Work to be completed: Transcribe the records exactly from the line with "N -0.721 0.001 0.036" to the end, both included.
═══ Record excerpts ═══
Relaxed structures from a DFT study of gaseous BN; name: boron mononitride

They can include metastable forms and fragments. An ion may have rearranged or come apart. Learned potentials proposed many of the starting structures.

The neutral form of the molecule with SMILES [B]=[N] (1 B and 1 N atoms, triplet), relaxed in ωB97X-D3(BJ):
2
pbc="F F F"
B 0.658 -0.023 -0.016
N -0.658 0.023 0.016

The cation of the molecule with SMILES [B]=[N] (1 B and 1 N atoms, charge +1, quartet), relaxed in ωB97X-D3(BJ):
2
pbc="F F F"
B 0.721 -0.001 -0.036
N -0.721 0.001 0.036

The anion of the molecule with SMILES [B]=[N] (1 B and 1 N atoms, charge -1, doublet), relaxed in ωB97X-D3(BJ):
2
pbc="F F F"
B 0.636 -0.024 -0.009
N -0.636 0.024 0.009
═══
Answer below:
N -0.721 0.001 0.036

The anion of the molecule with SMILES [B]=[N] (1 B and 1 N atoms, charge -1, doublet), relaxed in ωB97X-D3(BJ):
2
pbc="F F F"
B 0.636 -0.024 -0.009
N -0.636 0.024 0.009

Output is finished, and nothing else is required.